Exercise goal:
Looking at the listing below, retype exactly the lines starting at the one containing "Calculations on antisite" and ending at the one containing "With ML-r2SCAN with HSE06 band edges, we obtain for Zn_Ti", both included, and nothing else.

Material supplied:
================

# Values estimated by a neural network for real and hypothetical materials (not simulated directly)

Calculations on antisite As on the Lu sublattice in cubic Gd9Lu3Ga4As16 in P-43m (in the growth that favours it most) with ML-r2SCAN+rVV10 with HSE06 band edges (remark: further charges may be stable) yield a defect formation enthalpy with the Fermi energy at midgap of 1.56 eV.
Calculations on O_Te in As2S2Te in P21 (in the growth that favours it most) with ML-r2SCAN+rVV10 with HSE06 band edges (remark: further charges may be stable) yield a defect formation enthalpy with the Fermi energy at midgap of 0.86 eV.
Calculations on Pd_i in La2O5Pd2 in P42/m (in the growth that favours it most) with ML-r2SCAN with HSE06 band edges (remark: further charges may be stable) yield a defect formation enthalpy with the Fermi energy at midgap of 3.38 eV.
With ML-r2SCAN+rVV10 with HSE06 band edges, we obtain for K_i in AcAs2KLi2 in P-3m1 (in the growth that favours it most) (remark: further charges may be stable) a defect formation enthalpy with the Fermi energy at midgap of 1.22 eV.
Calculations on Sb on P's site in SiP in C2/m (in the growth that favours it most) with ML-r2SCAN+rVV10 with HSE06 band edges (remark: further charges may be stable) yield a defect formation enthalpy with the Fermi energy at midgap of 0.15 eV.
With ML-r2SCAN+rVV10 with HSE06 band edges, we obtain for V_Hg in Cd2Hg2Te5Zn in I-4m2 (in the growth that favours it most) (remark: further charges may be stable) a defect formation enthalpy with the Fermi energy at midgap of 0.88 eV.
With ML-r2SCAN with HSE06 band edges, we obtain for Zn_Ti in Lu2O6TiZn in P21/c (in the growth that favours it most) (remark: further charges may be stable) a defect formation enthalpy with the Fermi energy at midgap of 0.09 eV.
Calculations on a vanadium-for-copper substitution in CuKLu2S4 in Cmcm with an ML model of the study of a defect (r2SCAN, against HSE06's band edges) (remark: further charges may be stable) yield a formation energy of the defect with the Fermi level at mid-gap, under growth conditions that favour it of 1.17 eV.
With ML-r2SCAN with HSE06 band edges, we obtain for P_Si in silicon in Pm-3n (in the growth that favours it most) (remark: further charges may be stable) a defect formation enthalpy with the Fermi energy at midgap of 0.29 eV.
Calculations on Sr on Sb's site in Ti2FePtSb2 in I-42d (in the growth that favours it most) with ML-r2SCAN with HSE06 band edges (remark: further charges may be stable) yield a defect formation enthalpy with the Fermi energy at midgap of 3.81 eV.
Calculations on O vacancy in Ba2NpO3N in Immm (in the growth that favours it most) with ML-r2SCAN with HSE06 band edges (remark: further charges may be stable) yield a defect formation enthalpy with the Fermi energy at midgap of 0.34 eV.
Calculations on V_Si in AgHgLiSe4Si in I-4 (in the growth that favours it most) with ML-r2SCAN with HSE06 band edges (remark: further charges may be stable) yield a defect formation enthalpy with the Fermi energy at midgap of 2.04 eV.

================

Answer section:
Calculations on antisite As on the Lu sublattice in cubic Gd9Lu3Ga4As16 in P-43m (in the growth that favours it most) with ML-r2SCAN+rVV10 with HSE06 band edges (remark: further charges may be stable) yield a defect formation enthalpy with the Fermi energy at midgap of 1.56 eV.
Calculations on O_Te in As2S2Te in P21 (in the growth that favours it most) with ML-r2SCAN+rVV10 with HSE06 band edges (remark: further charges may be stable) yield a defect formation enthalpy with the Fermi energy at midgap of 0.86 eV.
Calculations on Pd_i in La2O5Pd2 in P42/m (in the growth that favours it most) with ML-r2SCAN with HSE06 band edges (remark: further charges may be stable) yield a defect formation enthalpy with the Fermi energy at midgap of 3.38 eV.
With ML-r2SCAN+rVV10 with HSE06 band edges, we obtain for K_i in AcAs2KLi2 in P-3m1 (in the growth that favours it most) (remark: further charges may be stable) a defect formation enthalpy with the Fermi energy at midgap of 1.22 eV.
Calculations on Sb on P's site in SiP in C2/m (in the growth that favours it most) with ML-r2SCAN+rVV10 with HSE06 band edges (remark: further charges may be stable) yield a defect formation enthalpy with the Fermi energy at midgap of 0.15 eV.
With ML-r2SCAN+rVV10 with HSE06 band edges, we obtain for V_Hg in Cd2Hg2Te5Zn in I-4m2 (in the growth that favours it most) (remark: further charges may be stable) a defect formation enthalpy with the Fermi energy at midgap of 0.88 eV.
With ML-r2SCAN with HSE06 band edges, we obtain for Zn_Ti in Lu2O6TiZn in P21/c (in the growth that favours it most) (remark: further charges may be stable) a defect formation enthalpy with the Fermi energy at midgap of 0.09 eV.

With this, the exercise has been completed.